__DESCRIPTION OF THE TASK__:
From the line with "Computed values" to the final line, print the records exactly as they are.

__MATERIAL FOR THIS TASK__:
| Crystal | Space group | System | Theory | Remark | Result | measured |
|---|---|---|---|---|---|---|
| SrPdTe | I41md | (110) surface, 18.8 Å film | HSE | - | electron affinity 3.06 eV | - |
| CoIn8(10-10) surface | P-62m | 20.2 Å film | HISS | - | vacuum work function 4.26 eV | - |
| Sr3CaHf4O12 | Pm | Sc_Hf (site 2 of 2), 1 in 8 | r²SCAN+rVV10 | - | calculated largest gap near EF 4.787 eV; calculated E_gap (HOMO-LUMO) 0.000 eV | - |
| Ni5Si(001) surface | Pmmn | 9.8 Å film | r²SCAN | - | vacuum work function 4.47 eV | - |
| FeCo | Pmma | - | r²SCAN | - | electronic DOS in a window of about ±0.4 eV centered on the Fermi energy 0.959 states/eV per atom; spin polarisation in the vicinity of the Fermi level -73.85 %; maximum spin magnetic moment on a single atom 2.644 μB | FeCo (Pm-3m): ordered moment = 2.9 μB (for Fe) |
| Au2Cu | I4/mmm | Cd substituting for Au, 1 in 18 | r²SCAN+rVV10 | doubtful: the cells may differ in a second way, such as a distortion that only some of them made, so their differences needn't come from the stated change | electronic DOS in a window of about ±0.4 eV centered on the Fermi energy 0.263 states/eV per atom | - |
| CaLa2Zn(110) surface | P4mm | 5.2 Å film | r²SCAN | - | electronic DOS in a window of about ±0.2 eV centered on the Fermi energy 1.165 states/eV per atom | - |
| MnFe15 | Pm-3m | neutral Fe vacancy (site 1 of 4), 32-atom cell | r²SCAN | - | electronic DOS in a window of about ±0.4 eV centered on the Fermi energy 0.745 states/eV per atom; spin polarisation in the vicinity of the Fermi level -61.10 %; cell spin magnetic moment 84.45 μB; maximum spin magnetic moment on a single atom 3.479 μB | - |
| L12 Pt3Sn | Pm-3m | Al_Pt, 1 in 24 | r²SCAN+D3(BJ) | - | electronic DOS in a window of about ±0.4 eV centered on the Fermi energy 0.339 states/eV per atom | - |
| Ni6CuAl5 | Immm | Fe_Ni (next to 6 Al, 2 Cu and 6 Ni), 16.7% Fe | PBEsol+DMFT | - | largest long-lived d-shell local moment in the paramagnetic state 0.683 μB; max. d-shell μ_inst 1.772 μB | - |
| MgAcGeI | C2/m | - | B3PW91 | - | calculated band gap Eg 1.79 eV | - |
| Ba2Mg17 | R-3m | neutral v_Mg (12-fold site), 38-atom cell | mBEEF | - | electronic DOS in a window of about ±0.4 eV centered on the Fermi energy 0.504 states/eV per atom | - |
| pyrite-type lead dioxide(110) surface | - | 7.6 Å film | GGA-PBEsol | - | electron affinity 6.80 eV | - |
| MgGa5 | C2/m | - | GGA-PBEsol | - | mean atomic volume 17.8 Å³ per atom | - |
| WAl5 | P6322 | Pb_W, 1 in 8 | r²SCAN+rVV10 | - | electronic DOS in a window of about ±0.4 eV centered on the Fermi energy 0.288 states/eV per atom | - |
| Mg2MnO3 | Immm | Au_Mn, 1 in 6 | optPBE-vdW | - | cell spin magnetic moment 4.001 μB; maximum spin magnetic moment on a single atom 4.359 μB | - |
| Cu2ZnGeTe4 | I-42m | - | HSE | - | calculated E_gap (HOMO-LUMO) 0.532 eV | - |
| Sc6Zr2Ag | P-62m | (10-10) surface, 21.8 Å film | WC | - | vacuum work function 2.79 eV | - |
| Ta7Cr6 | - | thin (10-11)-oriented layer, about 8 Å thick, with Co for the outermost Cr | GGA-PBEsol | - | magnetic moment 0.07 Bohr magnetons per atom | - |
| Rh (rhodium) | - | Mn_Rh, 1 in 27 | PET-OMat-S (machine-learned potential) | - | substitution energy E_sub -0.47 eV | - |
| Ir2Ni | I4/mmm | - | GGA-PBEsol | - | mean atomic volume 12.9 Å³ per atom | - |
| RuCuAl4 | I4/mmm | Ag_Ru, 1 in 4 | AM05 | - | electronic DOS in a window of about ±0.4 eV centered on the Fermi energy 0.402 states/eV per atom | - |
| BaAg2Sn2 | I4/mmm | La_Ba, 1 in 5 | HSE | - | electronic DOS in a window of about ±0.4 eV centered on the Fermi energy 0.319 states/eV per atom | - |
| FePd5 | Cmmm | (010) surface, 11.4 Å film | GGA-PBEsol | - | electronic DOS in a window of about ±0.2 eV centered on the Fermi energy 0.978 states/eV per atom; spin polarisation in the vicinity of the Fermi level -26.11 %; maximum spin magnetic moment on a single atom 3.359 μB | - |
| Mn3SnC | Cmcm | - | SevenNet-l3i5 (machine-learned potential) | - | bulk modulus B 161 GPa | - |
| Hf2Zn2Ga(100) surface | P4/mbm | 12.8 Å film | LDA | doubtful: it includes the strain energy of another functional's geometry | surface energy γ 2.32 J/m2 | - |
| TiCo2NiSi2 | Pmn21 | neutral Ni_Ti, 24-atom cell | LDA | - | electronic DOS in a window of about ±0.4 eV centered on the Fermi energy 0.727 states/eV per atom | - |
| BaIr2BP | I4mm | Al_B, 1 in 5 | TM | doubtful: it includes the strain energy of another functional's geometry | substitution energy E_sub -0.14 eV | - |
| Sc3GaAl4N8 | Cm | Sr_Sc (site 1 of 3), 1 in 6 | SCAN+rVV10 | - | cell spin magnetic moment 0.999 μB; maximum spin magnetic moment on a single atom 0.395 μB | - |
| ZrTeSe4 | P2/m | - | SCAN+rVV10 | - | lowest photon energy hν with α ≥ 10 μm⁻¹ 1.398 eV; R(589 nm) 46.58 %; n(589 nm) 3.766; optical constant k at λ = 589 nm 2.342; n(193 nm) 1.119; optical constant k at λ = 193 nm 1.586 | - |
| Co2FeAl | Fm-3m | Ti substituting for Al, 1 in 8 | r²SCAN+rVV10 | doubtful | substitution energy E_sub 0.12 eV | - |
| Cu2Al3 | P-3m1 | Ga_Cu, 1 in 12 | PET-MAD-S 1.6 (machine-learned potential) | - | substitution energy E_sub 1.51 eV | - |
Computed values

Zr5S2 in C2/c, (100) surface / DFT-r2SCAN / surface energy 1.51 J/m^2
BaInPb in Pnma / DFT-r2SCAN / elastic shear modulus 15.4 GPa / modulus of elasticity in tension 40 GPa
Ga2Si2O7 in C2/m / DFT-r2SCAN / V/N 10.4 Å^3/atom
Bi6NpO12 in R-3 / DFT-HSE06 (remark: the magnetic order is undecided) / magnetic moment per atom 0.05 Bohr magnetons per atom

__PROBLEM SOLUTION__:
Computed values

Zr5S2 in C2/c, (100) surface / DFT-r2SCAN / surface energy 1.51 J/m^2
BaInPb in Pnma / DFT-r2SCAN / elastic shear modulus 15.4 GPa / modulus of elasticity in tension 40 GPa
Ga2Si2O7 in C2/m / DFT-r2SCAN / V/N 10.4 Å^3/atom
Bi6NpO12 in R-3 / DFT-HSE06 (remark: the magnetic order is undecided) / magnetic moment per atom 0.05 Bohr magnetons per atom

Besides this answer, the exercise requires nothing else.